◆ WORK ITEM
Please repeat the lines below, exactly and only, from the one that holds "# Approximate values" through the one that holds "Task: estimate the".

◆ DATASET CONTENT
++++++++++++++++++++
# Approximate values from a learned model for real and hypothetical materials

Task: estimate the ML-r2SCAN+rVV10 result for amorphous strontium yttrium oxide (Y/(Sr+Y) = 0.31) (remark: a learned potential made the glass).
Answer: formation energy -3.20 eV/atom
++++++++++++++++++++
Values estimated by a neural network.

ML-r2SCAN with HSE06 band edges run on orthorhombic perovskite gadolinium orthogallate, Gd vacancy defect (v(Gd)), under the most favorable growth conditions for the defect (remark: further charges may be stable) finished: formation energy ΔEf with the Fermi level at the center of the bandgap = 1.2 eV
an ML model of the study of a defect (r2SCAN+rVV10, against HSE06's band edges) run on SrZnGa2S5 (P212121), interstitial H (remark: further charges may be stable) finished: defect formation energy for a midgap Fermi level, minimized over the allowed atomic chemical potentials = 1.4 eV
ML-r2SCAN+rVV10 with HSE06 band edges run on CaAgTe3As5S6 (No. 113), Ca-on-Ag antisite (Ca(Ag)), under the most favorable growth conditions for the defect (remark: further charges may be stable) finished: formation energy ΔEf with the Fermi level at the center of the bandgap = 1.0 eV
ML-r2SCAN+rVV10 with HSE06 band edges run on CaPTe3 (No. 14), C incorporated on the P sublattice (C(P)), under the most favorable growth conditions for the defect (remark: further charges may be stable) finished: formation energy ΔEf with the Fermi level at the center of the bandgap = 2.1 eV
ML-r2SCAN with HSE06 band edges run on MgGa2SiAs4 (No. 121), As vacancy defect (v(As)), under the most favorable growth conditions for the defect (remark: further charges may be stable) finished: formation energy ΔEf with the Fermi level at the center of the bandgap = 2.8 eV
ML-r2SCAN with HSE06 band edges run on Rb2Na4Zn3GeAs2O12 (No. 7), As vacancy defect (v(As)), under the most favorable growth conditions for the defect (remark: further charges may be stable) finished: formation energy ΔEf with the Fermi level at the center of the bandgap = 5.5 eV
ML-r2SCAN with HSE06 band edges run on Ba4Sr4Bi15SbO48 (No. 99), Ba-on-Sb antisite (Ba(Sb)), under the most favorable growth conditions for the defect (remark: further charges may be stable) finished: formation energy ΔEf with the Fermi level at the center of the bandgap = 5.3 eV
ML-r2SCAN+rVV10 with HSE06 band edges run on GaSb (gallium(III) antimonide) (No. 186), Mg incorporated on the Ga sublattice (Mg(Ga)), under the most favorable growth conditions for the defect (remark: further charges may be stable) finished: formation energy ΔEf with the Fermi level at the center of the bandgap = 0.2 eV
++++++++++++++++++++
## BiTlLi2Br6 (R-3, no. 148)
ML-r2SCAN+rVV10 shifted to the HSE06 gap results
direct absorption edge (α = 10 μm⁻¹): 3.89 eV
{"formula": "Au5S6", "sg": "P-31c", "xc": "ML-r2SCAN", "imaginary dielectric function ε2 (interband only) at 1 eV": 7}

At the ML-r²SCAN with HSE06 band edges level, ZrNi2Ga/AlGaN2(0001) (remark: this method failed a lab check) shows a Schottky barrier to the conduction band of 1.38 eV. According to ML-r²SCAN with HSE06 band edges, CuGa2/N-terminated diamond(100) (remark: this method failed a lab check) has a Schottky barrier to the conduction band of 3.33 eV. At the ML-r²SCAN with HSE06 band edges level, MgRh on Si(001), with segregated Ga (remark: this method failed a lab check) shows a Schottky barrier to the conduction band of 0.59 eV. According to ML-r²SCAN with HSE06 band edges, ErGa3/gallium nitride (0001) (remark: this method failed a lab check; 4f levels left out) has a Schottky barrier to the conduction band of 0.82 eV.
++++++++++++++++++++
◆ TASK ANSWER
# Approximate values from a learned model for real and hypothetical materials

Task: estimate the ML-r2SCAN+rVV10 result for amorphous strontium yttrium oxide (Y/(Sr+Y) = 0.31) (remark: a learned potential made the glass).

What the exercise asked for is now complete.